EXERCISE DESCRIPTION:
Everything from the line containing "C$_8$H$_8$N$_2$O$_2$S$_4$Zn in No. 2" to the final line of the records below should be given again exactly, and nothing else.
RECORD EXCERPTS START
alpha-chromium metal, Ge at infinite dilution
functional: ML-r²SCAN
heat of solution from its element: 0.01 eV

amorphous aluminum zirconium oxide (Zr/(Al+Zr) = 0.31)
functional: ML-r²SCAN
remark: a learned potential made the glass
static dielectric constant: 13.1

TiSn on HfO$_2$
functional: ML-r²SCAN
remark: a learned potential made the glass
unrelaxed work of separation: 1.57 J/m²

Ba$_3$Re$_8$P$_8$ in No. 79
functional: ML-HSE
estimated band gap: 0.00 eV

AcGeSbO$_6$ in No. 149
functional: ML-PBE0
estimated band gap: 6.07 eV

Hf$_2$Zr$_{30}$In$_{10}$Pd$_3$ in No. 2
functional: ML-r²SCAN
plasma frequency: 1.80 eV

K3Hf2Sn3Te9 in P-42m
functional: ML-r²SCAN
bulk modulus: 23.1 GPa

Mg$_2$MnZrO$_6$ in No. 146
functional: ML-r²SCAN, with HSE06's ε∞
static dielectric constant: 17.3

CsTlCdIn$_2$F$_{12}$ in No. 13
functional: ML-r²SCAN
electron effective mass: 0.67 m_e

hexagonal C (0001) with a Bi$_2$O$_2$Se (112) overlayer
functional: ML-r²SCAN+rVV10
remark: this method failed a lab check
work of separation: 0.34 J/m²

Sr$_2$InSi$_6$As$_5$Pt$_{10}$ in No. 71
functional: ML-r²SCAN
bulk modulus: 140 GPa

R-3m Bi2Te2S(0001) on F-43m GaP(111)B
functional: ML-r²SCAN+rVV10
remark: this method failed a lab check
work of separation: 0.38 J/m²

As2Cd4O9 in P-3c1, O vacancy
functional: ML-HSE
remark: further charges may be stable
transition level above valence band (+1/0): 2.20 eV

Cu2ZnSnSeS3 in P1, N on S's site
functional: ML-HSE
remark: further charges may be stable
transition level above valence band (0/-1): 0.27 eV

Mg$_2$CdHg$_2$Te$_5$ in No. 119
functional: ML-r²SCAN+rVV10
mean lattice thermal conductivity with one isotope of each element at 300 K by the Boltzmann equation in r2SCAN: 0.79 W/(m K)

C$_8$H$_8$N$_2$O$_2$S$_4$Zn in No. 2
functional: ML-r²SCAN+rVV10
estimated band gap: 2.86 eV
RECORD EXCERPTS END
TASK OUTPUT:
C$_8$H$_8$N$_2$O$_2$S$_4$Zn in No. 2
functional: ML-r²SCAN+rVV10
estimated band gap: 2.86 eV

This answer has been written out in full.